__TASK GOAL__
From the line containing "with r2SCAN's spin-orbit" down to the line containing "First-principles data" in the records below, reproduce every line exactly, ends included, and omit all others.

══════════

{"formula": "Cu4TiTe4", "sg": "I-42m", "xc": "r2SCAN, Reuss's bound at 300 K", "B_R (300 K, r2SCAN) [GPa]": 53.0}
{"formula": "Sc4CSb2", "sg": "I4/mmm", "xc": "r2SCAN, with independent particles", "extinction coefficient k of the film at 365 nm": 2.03, "real part of the film's complex refractive index at 365 nm": 2.97}
{"formula": "Be2InSbN4", "sg": "Pmn21", "xc": "r²SCAN", "ρ [g cm⁻³]": 5.83, "formation energy with respect to competing phases [meV per atom]": 189, "cohesive energy (E_coh) [eV atom⁻¹]": 4.35}
{"formula": "MoAs14O24", "sg": "P1", "xc": "r²SCAN", "conduction-band effective mass [m0]": 29.45}
{"formula": "TiMoS3", "sg": "P21/m", "xc": "r²SCAN", "cell volume per atom [Å³/atom]": 17.0}
{"formula": "orthorhombic strontium tin oxide", "sg": "Pnma", "experiment": "optical gap = 3.88 eV (298 K, direct allowed transition, undoped, UV-visible absorption)", "xc": "HISS", "theoretical E_g (HISS) [eV]": 4.54, "theoretical HISS minimum direct gap minus fundamental gap [eV]": 0.04}
{"formula": "TcSi", "sg": "P213", "xc": "r²SCAN", "E_f [eV atom⁻¹]": -0.52}
{"formula": "La2HgO2", "sg": "I4/mmm", "xc": "r²SCAN", "cell volume per atom [Å³/atom]": 22.3}
{"formula": "Laves phase KBi2", "case": "(110)-oriented surface", "xc": "r2SCAN+rVV10", "γ_surf [J/m²]": 0.39}
{"formula": "Be2Si2Sb3P", "sg": "C2", "xc": "an optimally tuned hybrid with spin-orbit coupling", "theoretical bandgap [eV]": 0.98}
{"formula": "Sc2Al", "sg": "P63/mmc", "xc": "r²SCAN", "modulus of rigidity (G) [GPa]": 51, "Young's modulus (Y) [GPa]": 125}
{"formula": "LaMg2Bi2", "sg": "P-3m1", "case": "wavelength: 633, thickness: 10", "xc": "GGA-PBEsol", "b* value": 1, "chroma C*": 2, "solar absorptance of a flat surface [%]": 55, "T_vis (daylight, 10 nm thick film) [%]": 26, "spectral width of the hyperbolic region [eV]": 0.30, "polarised reflectance contrast ΔR at 633 nm [points]": 5}
{"formula": "Ag2InBS4", "sg": "I-4", "case": "(101)-oriented surface", "xc": "r²SCAN", "γ_surf [J/m²]": 0.31}
{"formula": "trizinc diantimonide", "sg": "P-4m2", "experiment": "Zn3Sb2 (phase not stated): formation enthalpy = -30.5 kJ/mol (298 K)", "xc": "r²SCAN", "E_f [eV atom⁻¹]": -0.01}
{"formula": "BaSrO2", "sg": "R-3m", "xc": "r2SCANh", "net magnetic moment μ [μB per atom]": 0.00}
{"formula": "Mg6GaGe2", "sg": "Immm", "case": "wavelength: 1240, thickness: 10", "xc": "r2SCAN+rVV10", "lowest of the three principal plasma energies [eV]": 3.12, "principal plasma energy ratio ħω_p,mid/ħω_p,max": 0.89, "energy width ΔE of the transparent range above the lowest plasmon resonance [eV]": 0.00, "R(1240 nm) [%]": 52, "Q_LSP (−ε′/ε″) at 1240 nm": 0.69, "lightness index L*": 72}
{"formula": "Li2MgTiO4", "sg": "I-4m2", "xc": "r²SCAN", "ion-clamped dielectric constant (r²SCAN)": 4.44}
{"formula": "Ba2ZnSb2", "sg": "Ibam", "xc": "AMSET without the carriers' screening of phonons (r2SCAN's bands fitted to HSE06's, with spin-orbit coupling)", "polar optical phonon (POP) fraction of intrinsic electron scattering at 600 K [%]": 96, "best-to-worst-axis S²σ ratio at 600 K from AMSET, at the electron concentration that maximizes the best-axis S²σ": 1.4, "AMSET-calculated best-axis power factor (PF) at 600 K, maximized over electron concentration [μW/(cm K²)]": 13.0, "n-type electrical conductivity from AMSET at a carrier density of 10¹⁹ cm⁻³ and T = 600 K [S/cm]": 15, "μ_n from AMSET at 600 K and 10¹⁹ electrons/cm³ [cm² V⁻¹ s⁻¹]": 9}
{"formula": "Bi2In2Se5", "sg": "P-3m1", "xc": "r2SCAN+rVV10", "E_f [eV atom⁻¹]": -0.53}
{"formula": "NiVO4", "sg": "C2/m", "case": "temperature: 300", "xc": "HSE", "τ_4ph⁻¹/τ_tot⁻¹ for heat-carrying phonons at T = 300 K (HSE06, Boltzmann equation) [%]": 9.0, "phonon mean free path at 50% cumulative lattice thermal conductivity at 300 K (BTE, HSE06) [nm]": 65.3}
{"formula": "CaH2P2O7", "sg": "C2/c", "xc": "r2SCAN+rVV10", "bulk elastic modulus [GPa]": 53}
{"formula": "Ba4ZnO", "sg": "Immm", "xc": "r²SCAN", "E_f [eV atom⁻¹]": -0.89}
{"formula": "Ti2GeN", "sg": "P63/mmc", "xc": "linear response in r2SCAN", "λ_ep": 0.46}
{"formula": "cubic BaVO3", "xc": "r²SCAN", "E_f [eV atom⁻¹]": -2.96}
{"formula": "RaCaCrF7", "sg": "P21/c", "case": "(100)-oriented surface, nonmagnetic calculation", "xc": "r2SCAN+U", "γ_surf [J/m²]": 0.52}
{"formula": "In2Te2S", "sg": "Cc", "case": "temperature: 300", "xc": "r2SCAN+rVV10", "maximum directional lattice thermal conductivity at 300 K from the Boltzmann transport equation with r2SCAN [W/(m K)]": 2.92, "isotope-pure κ_ph at T = 300 K, averaged over directions (BTE, r2SCAN) [W/(m K)]": 2.22, "r2SCAN BTE 4ph share of heat-carrying phonon scattering at T = 300 K [%]": 13.5, "Λ_50 at 300 K (phonon BTE, r2SCAN) [nm]": 53.2, "lattice thermal conductivity along the a axis at 300 K from the Boltzmann transport equation with r2SCAN [W/(m K)]": 2.63, "lattice thermal cond. κ_latt ∥ b (T = 300 K, r2SCAN, Boltzmann eq.) [W/(m K)]": 1.60}
{"formula": "aluminium orthophosphate", "sg": "I-4", "xc": "HSE", "theoretical min. direct gap [eV]": 7.81}
{"formula": "Cs2CuCrS4", "sg": "Fddd", "xc": "r2SCAN, for the best-conducting or the mean polarisation", "lowest plasmon energy for the most conductive or the average polarisation [eV]": 0.64}
{"formula": "NaBaSbSe3", "sg": "P21/c", "xc": "HSE06, with r2SCAN's spin-orbit correction", "theoretical photodiode E_g [eV]": 2.21}
{"formula": "lithium hexahydridoplatinate(IV)", "sg": "Fm-3m", "xc": "r²SCAN", "E_f [eV atom⁻¹]": -0.42}
{"formula": "Sc3AsTe", "sg": "P21/m", "xc": "r2SCAN+rVV10", "bulk elastic modulus [GPa]": 77}
{"formula": "ZnIn2SnP4", "sg": "I-42m", "xc": "DD-RSH-CAM with spin-orbit coupling", "theoretical bandgap [eV]": 1.49}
First-principles data

With PBEsol, we obtain for Y-doped antipolar orthorhombic Pbca ZrO2 with 18.8% Y on the cation sites and 4.69% charge-compensating O vacancies on the O sites (cell and ions relaxed to zero stress, single Zr26Y6O61 SQS cell) (remark: the antipolar phase is strongly distorted; a more distorted form of the stress-free antipolar phase is lower) a min(a_pc, b_pc, c_pc) of 5.089 angstrom, an intermediate pseudocubic lattice parameter of 5.146 angstrom and a max(a_pc, b_pc, c_pc) of 5.240 angstrom.
With r2SCAN, we obtain for polar orthorhombic (Pca21) ZrO2 with Mg on 3.12% of the cation sites and compensating vacancies on 1.56% of the O sites (ε_xx = ε_yy = -1% referred to the polar phase's (001) plane, this phase's own lowest-energy orientation, one SQS realization, Zr31MgO63) (remark: not checked against measurements) a min(a_pc, b_pc, c_pc) of 5.019 angstrom, an intermediate pseudocubic lattice parameter of 5.139 angstrom and a max(a_pc, b_pc, c_pc) of 5.224 angstrom.
Calculations on antipolar Pbca Hf0.5Zr0.5O2 co-doped with 3.12% Al and 3.12% Ga on the cation sublattice and charge-compensated by 1.56% vacancies on the O sublattice (cell and ions relaxed to zero stress, single Hf15Zr15AlGaO63 SQS cell) with r2SCAN (remark: not checked against measurements) yield a min(a_pc, b_pc, c_pc) of 5.015 angstrom, an intermediate pseudocubic lattice parameter of 5.076 angstrom and a max(a_pc, b_pc, c_pc) of 5.225 angstrom.
Calculations on P21/c HfO2 with 12.5% Al on the cation sublattice, 3.12% compensating vacancies on the O sublattice and sequential dopant filling of adjacent (010) cation planes (indexed in the polar cell) (fully relaxed Hf28Al4O62 supercell) with HSE06 (remark: not checked against measurements) yield a min(a_pc, b_pc, c_pc) of 5.104 angstrom, an intermediate pseudocubic lattice parameter of 5.125 angstrom and a max(a_pc, b_pc, c_pc) of 5.299 angstrom.
Calculations on P21/c-phase Hf0.25Zr0.75O2 with an uncompensated oxygen-vacancy concentration of 3.12% of oxygen sites (cell and ions relaxed to zero stress, single Zr24Hf8O62 SQS cell) with LDA (remark: not checked against measurements) yield a min(a_pc, b_pc, c_pc) of 5.071 angstrom, an intermediate pseudocubic lattice parameter of 5.172 angstrom and a max(a_pc, b_pc, c_pc) of 5.222 angstrom.
Calculations on monoclinic (P21/c) ZrO2 with Ti on 12.5% of the cation sites (clamped to the polar phase's (001) plane at +2% biaxial strain, in its own lowest orientation, one quasi-random Zr28Ti4O64 cell) with LDA (remark: not checked against measurements) yield a min(a_pc, b_pc, c_pc) of 5.069 angstrom, an intermediate pseudocubic lattice parameter of 5.071 angstrom and a max(a_pc, b_pc, c_pc) of 5.289 angstrom.
With LDA, we obtain for antipolar orthorhombic (Pbca) ZrO2 with Ca on 3.12% of the cation sites and compensating vacancies on 1.56% of the O sites (clamped to the polar phase's (001) plane at -3% biaxial strain, in its own lowest orientation, one quasi-random Zr31CaO63 cell) (remark: not checked against measurements) a min(a_pc, b_pc, c_pc) of 4.869 angstrom, an intermediate pseudocubic lattice parameter of 5.058 angstrom and a max(a_pc, b_pc, c_pc) of 5.266 angstrom.
Calculations on Sc-doped, O-deficient tetragonal ZrO2 (P42/nmc) with Sc on 18.8% of cation sites and compensating vacancies on 4.69% of O sites (cell and ions relaxed to zero stress, single Zr26Sc6O61 SQS cell) with HSE06 (remark: not checked against measurements) yield a min(a_pc, b_pc, c_pc) of 5.071 angstrom, an intermediate pseudocubic lattice parameter of 5.074 angstrom and a max(a_pc, b_pc, c_pc) of 5.099 angstrom.
Calculations on monoclinic (P21/c) ZrO2 (clamped to the polar phase's (111) plane at +3% biaxial strain, in its own lowest orientation) with r2SCAN+rVV10 (remark: not checked against measurements) yield a min(a_pc, b_pc, c_pc) of 4.997 angstrom, an intermediate pseudocubic lattice parameter of 5.160 angstrom and a max(a_pc, b_pc, c_pc) of 5.363 angstrom.
With r2SCAN, we obtain for monoclinic (P21/c) Hf0.5Zr0.5O2 with Gd on 6.25% of the cation sites and compensating vacancies on 1.56% of the O sites (clamped to the polar phase's (001) plane at -2% biaxial strain, in its own lowest orientation, one quasi-random Hf15Zr15Gd2O63 cell) (remark: not checked against measurements) a min(a_pc, b_pc, c_pc) of 4.969 angstrom, an intermediate pseudocubic lattice parameter of 5.178 angstrom and a max(a_pc, b_pc, c_pc) of 5.421 angstrom.
Calculations on tetragonal (P42/nmc) Hf0.5Zr0.5O2 with Sb on 12.5% of the cation sites and compensating vacancies on 3.12% of the O sites (stress-free, one quasi-random Hf14Zr14Sb4O62 cell) with r2SCAN+rVV10 (remark: not checked against measurements; the tetragonal cell is distorted, and is tetragonal only on average) yield a min(a_pc, b_pc, c_pc) of 5.080 angstrom, an intermediate pseudocubic lattice parameter of 5.117 angstrom and a max(a_pc, b_pc, c_pc) of 5.235 angstrom.
Calculations on Ca-doped monoclinic HfO2 (P21/c) with Ca on 6.25% of cation sites and charge-compensating vacancies on 3.12% of O sites (ε_xx = ε_yy = -2% referred to the polar phase's (001) plane, this phase's own lowest-energy orientation, one SQS realization, Hf30Ca2O62) with r2SCAN (remark: not checked against measurements) yield a min(a_pc, b_pc, c_pc) of 4.933 angstrom, an intermediate pseudocubic lattice parameter of 5.152 angstrom and a max(a_pc, b_pc, c_pc) of 5.391 angstrom.
Calculations on Nd:HfO2 in the non-polar Pbcn phase, with Nd on 6.25% of cation sites and compensating V_O on 1.56% of O sites (cell and ions relaxed to zero stress, single Hf30Nd2O63 SQS cell) with PBEsol (remark: not checked against measurements) yield a min(a_pc, b_pc, c_pc) of 4.970 angstrom, an intermediate pseudocubic lattice parameter of 5.204 angstrom and a max(a_pc, b_pc, c_pc) of 5.652 angstrom.
Calculations on Al-doped, O-deficient tetragonal HfO2 (P42/nmc) with Al on 18.8% of cation sites and compensating vacancies on 4.69% of O sites (cell and ions relaxed to zero stress, single Hf26Al6O61 SQS cell) with HSE06 (remark: not checked against measurements; the tetragonal cell is distorted, and is tetragonal only on average) yield a min(a_pc, b_pc, c_pc) of 4.990 angstrom, an intermediate pseudocubic lattice parameter of 5.053 angstrom and a max(a_pc, b_pc, c_pc) of 5.159 angstrom.
With LDA, we obtain for P21/c Hf0.5Zr0.5O2 (ε_xx = ε_yy = -3% referred to the polar phase's (101) plane, this phase's own lowest-energy orientation, one SQS realization, Hf16Zr16O64) (remark: not checked against measurements; the monoclinic phase is strongly distorted) a min(a_pc, b_pc, c_pc) of 4.847 angstrom, an intermediate pseudocubic lattice parameter of 5.173 angstrom and a max(a_pc, b_pc, c_pc) of 5.413 angstrom.
Calculations on La-doped antipolar orthorhombic Pbca Hf0.5Zr0.5O2 with 6.25% La on the cation sites and 1.56% charge-compensating O vacancies on the O sites (ε_xx = ε_yy = -1% referred to the polar phase's (111) plane, this phase's own lowest-energy orientation, one SQS realization, Hf15Zr15La2O63) with PBEsol (remark: not checked against measurements) yield a min(a_pc, b_pc, c_pc) of 5.018 angstrom, an intermediate pseudocubic lattice parameter of 5.079 angstrom and a max(a_pc, b_pc, c_pc) of 5.244 angstrom.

══════════

__THE COMPLETED TASK__
{"formula": "NaBaSbSe3", "sg": "P21/c", "xc": "HSE06, with r2SCAN's spin-orbit correction", "theoretical photodiode E_g [eV]": 2.21}
{"formula": "lithium hexahydridoplatinate(IV)", "sg": "Fm-3m", "xc": "r²SCAN", "E_f [eV atom⁻¹]": -0.42}
{"formula": "Sc3AsTe", "sg": "P21/m", "xc": "r2SCAN+rVV10", "bulk elastic modulus [GPa]": 77}
{"formula": "ZnIn2SnP4", "sg": "I-42m", "xc": "DD-RSH-CAM with spin-orbit coupling", "theoretical bandgap [eV]": 1.49}
First-principles data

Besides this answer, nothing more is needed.